**REQUIRED WORK**
Could you reproduce the line where "nitrogen interstitial and nitrogen" occurs and all lines after it in the listing below, through the final one, without changing anything?

**INFORMATION PROVIDED**

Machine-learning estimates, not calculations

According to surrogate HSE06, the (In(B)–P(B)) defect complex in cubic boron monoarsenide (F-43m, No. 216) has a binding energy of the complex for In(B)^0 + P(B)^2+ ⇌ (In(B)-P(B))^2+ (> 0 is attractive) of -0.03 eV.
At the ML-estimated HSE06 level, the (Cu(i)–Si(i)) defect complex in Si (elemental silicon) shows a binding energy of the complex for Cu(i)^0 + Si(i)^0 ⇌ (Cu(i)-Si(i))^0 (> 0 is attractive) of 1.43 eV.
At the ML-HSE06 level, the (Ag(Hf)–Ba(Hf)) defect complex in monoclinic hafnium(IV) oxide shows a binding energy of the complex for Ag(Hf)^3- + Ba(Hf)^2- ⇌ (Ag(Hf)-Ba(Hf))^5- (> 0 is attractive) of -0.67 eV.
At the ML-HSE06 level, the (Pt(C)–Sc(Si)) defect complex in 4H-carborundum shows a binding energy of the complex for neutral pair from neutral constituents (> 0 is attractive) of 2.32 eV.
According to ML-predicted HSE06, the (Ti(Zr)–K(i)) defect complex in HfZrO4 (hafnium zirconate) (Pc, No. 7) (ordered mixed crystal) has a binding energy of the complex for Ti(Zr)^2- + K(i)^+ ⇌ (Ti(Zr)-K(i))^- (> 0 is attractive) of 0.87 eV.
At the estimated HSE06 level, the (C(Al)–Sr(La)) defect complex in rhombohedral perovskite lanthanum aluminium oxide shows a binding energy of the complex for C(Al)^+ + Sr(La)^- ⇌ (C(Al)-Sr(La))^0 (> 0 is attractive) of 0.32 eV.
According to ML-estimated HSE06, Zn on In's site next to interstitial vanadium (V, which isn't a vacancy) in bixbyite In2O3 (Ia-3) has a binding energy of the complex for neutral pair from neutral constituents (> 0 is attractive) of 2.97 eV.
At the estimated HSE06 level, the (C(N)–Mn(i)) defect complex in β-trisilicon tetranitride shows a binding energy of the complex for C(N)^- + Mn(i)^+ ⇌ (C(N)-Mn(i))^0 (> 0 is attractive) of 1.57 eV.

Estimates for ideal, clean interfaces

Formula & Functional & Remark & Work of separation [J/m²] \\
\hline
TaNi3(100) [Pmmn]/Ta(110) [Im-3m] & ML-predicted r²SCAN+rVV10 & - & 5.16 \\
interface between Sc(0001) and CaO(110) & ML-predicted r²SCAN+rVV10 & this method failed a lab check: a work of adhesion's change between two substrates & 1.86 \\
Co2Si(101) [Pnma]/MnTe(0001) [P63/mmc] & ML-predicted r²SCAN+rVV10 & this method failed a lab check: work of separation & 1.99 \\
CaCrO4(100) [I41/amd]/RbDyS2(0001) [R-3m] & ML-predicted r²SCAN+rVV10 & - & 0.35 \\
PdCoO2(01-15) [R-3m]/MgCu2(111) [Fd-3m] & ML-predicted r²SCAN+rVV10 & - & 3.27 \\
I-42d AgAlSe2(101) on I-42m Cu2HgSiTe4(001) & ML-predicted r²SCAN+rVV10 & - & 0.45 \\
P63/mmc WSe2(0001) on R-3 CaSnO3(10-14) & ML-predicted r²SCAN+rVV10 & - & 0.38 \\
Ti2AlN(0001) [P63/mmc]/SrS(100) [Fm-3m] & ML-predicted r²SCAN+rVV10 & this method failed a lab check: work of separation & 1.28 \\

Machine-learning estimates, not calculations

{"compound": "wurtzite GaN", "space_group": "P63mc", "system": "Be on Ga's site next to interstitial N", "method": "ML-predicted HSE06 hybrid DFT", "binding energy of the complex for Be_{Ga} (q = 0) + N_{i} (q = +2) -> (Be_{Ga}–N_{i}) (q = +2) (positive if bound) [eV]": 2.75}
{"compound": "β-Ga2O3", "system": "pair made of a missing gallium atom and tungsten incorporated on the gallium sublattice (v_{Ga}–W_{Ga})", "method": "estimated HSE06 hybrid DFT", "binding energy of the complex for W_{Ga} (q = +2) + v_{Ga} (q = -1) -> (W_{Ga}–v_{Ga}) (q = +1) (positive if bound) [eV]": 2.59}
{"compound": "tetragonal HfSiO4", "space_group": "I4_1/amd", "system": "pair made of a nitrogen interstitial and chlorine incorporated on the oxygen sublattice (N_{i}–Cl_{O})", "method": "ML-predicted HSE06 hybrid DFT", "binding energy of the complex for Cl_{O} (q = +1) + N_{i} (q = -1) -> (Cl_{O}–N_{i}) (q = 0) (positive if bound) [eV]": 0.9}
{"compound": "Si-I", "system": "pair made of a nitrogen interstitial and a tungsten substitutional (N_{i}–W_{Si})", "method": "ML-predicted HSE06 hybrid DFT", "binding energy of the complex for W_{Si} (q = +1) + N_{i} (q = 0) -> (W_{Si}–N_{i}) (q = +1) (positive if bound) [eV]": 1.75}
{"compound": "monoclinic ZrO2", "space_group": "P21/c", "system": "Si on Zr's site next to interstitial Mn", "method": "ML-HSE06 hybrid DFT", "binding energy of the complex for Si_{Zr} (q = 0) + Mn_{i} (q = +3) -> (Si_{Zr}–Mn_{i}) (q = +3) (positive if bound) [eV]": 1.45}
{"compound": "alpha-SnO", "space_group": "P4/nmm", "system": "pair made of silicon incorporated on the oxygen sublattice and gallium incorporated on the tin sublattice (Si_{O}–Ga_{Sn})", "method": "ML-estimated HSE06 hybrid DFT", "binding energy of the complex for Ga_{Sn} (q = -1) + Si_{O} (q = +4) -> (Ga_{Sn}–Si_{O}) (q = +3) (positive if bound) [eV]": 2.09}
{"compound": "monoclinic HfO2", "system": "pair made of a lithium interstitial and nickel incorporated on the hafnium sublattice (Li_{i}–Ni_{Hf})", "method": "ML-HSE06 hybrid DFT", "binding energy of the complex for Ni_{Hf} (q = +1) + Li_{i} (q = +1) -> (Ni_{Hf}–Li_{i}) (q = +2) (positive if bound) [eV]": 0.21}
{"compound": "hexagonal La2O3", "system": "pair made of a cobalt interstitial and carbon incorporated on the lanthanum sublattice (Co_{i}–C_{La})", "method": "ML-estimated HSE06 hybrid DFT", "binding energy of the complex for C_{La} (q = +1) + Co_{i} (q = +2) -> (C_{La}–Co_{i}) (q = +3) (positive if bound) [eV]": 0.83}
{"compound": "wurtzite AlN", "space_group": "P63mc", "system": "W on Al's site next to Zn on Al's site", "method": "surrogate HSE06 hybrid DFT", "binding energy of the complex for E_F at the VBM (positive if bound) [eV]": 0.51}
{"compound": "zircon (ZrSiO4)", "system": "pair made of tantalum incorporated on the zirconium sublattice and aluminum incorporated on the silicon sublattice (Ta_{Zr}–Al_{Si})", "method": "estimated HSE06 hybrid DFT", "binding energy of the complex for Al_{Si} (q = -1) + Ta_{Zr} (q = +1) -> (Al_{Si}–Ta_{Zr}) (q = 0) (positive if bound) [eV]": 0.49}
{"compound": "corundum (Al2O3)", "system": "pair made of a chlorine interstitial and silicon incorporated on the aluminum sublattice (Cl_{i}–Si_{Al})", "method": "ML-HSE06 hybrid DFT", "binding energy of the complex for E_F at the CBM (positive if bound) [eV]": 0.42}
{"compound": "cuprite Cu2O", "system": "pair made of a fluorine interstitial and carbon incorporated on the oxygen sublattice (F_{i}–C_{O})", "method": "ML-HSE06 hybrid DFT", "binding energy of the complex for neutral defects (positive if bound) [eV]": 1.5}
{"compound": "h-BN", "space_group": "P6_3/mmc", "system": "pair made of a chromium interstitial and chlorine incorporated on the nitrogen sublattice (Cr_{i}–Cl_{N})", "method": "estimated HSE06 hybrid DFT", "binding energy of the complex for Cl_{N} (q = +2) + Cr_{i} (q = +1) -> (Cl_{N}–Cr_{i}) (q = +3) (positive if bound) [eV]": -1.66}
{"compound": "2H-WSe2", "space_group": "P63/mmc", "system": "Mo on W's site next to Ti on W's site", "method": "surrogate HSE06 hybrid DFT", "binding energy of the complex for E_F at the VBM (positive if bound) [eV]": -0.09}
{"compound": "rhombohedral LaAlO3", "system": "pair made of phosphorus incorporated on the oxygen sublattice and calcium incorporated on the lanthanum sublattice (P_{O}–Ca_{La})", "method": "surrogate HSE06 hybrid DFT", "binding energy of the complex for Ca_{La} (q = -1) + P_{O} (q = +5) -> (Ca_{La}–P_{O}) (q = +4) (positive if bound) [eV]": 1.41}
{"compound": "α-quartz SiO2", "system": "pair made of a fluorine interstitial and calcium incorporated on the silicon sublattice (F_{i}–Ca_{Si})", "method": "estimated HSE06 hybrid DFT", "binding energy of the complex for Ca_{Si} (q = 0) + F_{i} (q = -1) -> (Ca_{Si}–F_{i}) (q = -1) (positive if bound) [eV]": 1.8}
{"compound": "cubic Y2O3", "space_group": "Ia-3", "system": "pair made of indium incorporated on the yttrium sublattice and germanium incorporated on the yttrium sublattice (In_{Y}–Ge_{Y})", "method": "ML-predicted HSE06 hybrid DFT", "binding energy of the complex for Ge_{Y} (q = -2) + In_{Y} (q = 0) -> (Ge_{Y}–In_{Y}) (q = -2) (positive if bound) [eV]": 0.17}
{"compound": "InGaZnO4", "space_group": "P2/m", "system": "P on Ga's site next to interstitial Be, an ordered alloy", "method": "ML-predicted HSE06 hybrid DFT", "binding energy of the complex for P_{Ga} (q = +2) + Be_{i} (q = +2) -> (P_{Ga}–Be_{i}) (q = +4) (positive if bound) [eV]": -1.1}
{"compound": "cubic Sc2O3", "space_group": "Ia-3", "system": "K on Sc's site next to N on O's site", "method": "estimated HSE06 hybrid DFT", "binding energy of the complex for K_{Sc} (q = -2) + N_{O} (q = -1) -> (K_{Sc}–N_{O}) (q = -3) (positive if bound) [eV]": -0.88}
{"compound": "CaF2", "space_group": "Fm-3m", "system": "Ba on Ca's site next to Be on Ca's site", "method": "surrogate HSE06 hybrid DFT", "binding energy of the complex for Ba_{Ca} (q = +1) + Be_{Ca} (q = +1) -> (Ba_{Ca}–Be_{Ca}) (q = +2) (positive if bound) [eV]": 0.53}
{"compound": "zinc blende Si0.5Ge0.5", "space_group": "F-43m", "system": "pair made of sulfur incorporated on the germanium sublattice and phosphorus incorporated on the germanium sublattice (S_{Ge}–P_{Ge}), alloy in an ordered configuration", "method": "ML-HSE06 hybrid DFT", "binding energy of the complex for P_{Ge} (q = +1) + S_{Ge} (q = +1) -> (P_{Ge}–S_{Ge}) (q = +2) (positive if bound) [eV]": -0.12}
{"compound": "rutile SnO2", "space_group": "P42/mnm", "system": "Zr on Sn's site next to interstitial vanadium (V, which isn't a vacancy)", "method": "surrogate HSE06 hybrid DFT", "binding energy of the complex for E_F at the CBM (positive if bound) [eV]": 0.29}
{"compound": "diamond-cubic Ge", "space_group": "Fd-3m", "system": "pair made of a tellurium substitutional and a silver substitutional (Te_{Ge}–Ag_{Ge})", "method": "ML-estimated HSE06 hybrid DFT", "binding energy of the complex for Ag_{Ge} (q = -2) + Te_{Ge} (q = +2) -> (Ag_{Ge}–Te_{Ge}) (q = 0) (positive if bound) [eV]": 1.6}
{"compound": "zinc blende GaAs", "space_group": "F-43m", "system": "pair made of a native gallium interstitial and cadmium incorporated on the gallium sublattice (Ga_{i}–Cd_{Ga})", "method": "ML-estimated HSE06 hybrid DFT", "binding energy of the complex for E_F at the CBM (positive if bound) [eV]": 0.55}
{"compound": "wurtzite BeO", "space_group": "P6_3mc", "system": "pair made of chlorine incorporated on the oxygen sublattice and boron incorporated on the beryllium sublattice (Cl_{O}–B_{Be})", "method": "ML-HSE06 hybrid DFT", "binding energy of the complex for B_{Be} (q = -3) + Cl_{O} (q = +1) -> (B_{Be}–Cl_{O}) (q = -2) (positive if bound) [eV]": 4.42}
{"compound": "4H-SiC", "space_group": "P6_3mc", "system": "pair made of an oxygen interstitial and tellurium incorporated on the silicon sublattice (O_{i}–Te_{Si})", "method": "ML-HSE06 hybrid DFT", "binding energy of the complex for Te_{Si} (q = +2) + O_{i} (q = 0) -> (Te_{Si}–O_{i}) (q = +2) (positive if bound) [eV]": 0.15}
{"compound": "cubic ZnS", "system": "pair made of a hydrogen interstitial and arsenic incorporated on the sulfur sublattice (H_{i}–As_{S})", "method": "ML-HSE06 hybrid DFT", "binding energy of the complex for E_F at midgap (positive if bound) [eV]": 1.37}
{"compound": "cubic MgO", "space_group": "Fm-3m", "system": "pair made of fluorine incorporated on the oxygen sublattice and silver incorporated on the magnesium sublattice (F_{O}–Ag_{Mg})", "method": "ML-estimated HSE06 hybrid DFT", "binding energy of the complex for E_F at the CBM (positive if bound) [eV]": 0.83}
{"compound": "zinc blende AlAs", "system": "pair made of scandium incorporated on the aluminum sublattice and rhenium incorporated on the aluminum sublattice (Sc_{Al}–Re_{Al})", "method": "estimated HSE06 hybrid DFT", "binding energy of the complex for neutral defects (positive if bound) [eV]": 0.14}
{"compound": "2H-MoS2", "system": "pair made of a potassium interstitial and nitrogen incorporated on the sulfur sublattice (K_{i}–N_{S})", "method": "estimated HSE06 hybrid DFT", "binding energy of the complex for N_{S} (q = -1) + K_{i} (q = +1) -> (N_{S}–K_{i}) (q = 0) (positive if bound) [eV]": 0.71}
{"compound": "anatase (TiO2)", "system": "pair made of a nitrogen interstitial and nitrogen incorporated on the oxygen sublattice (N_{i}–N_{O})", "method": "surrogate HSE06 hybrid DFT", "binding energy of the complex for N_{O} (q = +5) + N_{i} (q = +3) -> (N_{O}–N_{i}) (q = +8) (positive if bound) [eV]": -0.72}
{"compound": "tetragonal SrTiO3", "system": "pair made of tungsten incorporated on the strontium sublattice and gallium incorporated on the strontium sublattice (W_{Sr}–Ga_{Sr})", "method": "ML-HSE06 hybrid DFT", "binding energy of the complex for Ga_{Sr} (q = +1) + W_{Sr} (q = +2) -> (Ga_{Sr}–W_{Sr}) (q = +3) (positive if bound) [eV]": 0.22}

**FINISHED EXERCISE**
{"compound": "anatase (TiO2)", "system": "pair made of a nitrogen interstitial and nitrogen incorporated on the oxygen sublattice (N_{i}–N_{O})", "method": "surrogate HSE06 hybrid DFT", "binding energy of the complex for N_{O} (q = +5) + N_{i} (q = +3) -> (N_{O}–N_{i}) (q = +8) (positive if bound) [eV]": -0.72}
{"compound": "tetragonal SrTiO3", "system": "pair made of tungsten incorporated on the strontium sublattice and gallium incorporated on the strontium sublattice (W_{Sr}–Ga_{Sr})", "method": "ML-HSE06 hybrid DFT", "binding energy of the complex for Ga_{Sr} (q = +1) + W_{Sr} (q = +2) -> (Ga_{Sr}–W_{Sr}) (q = +3) (positive if bound) [eV]": 0.22}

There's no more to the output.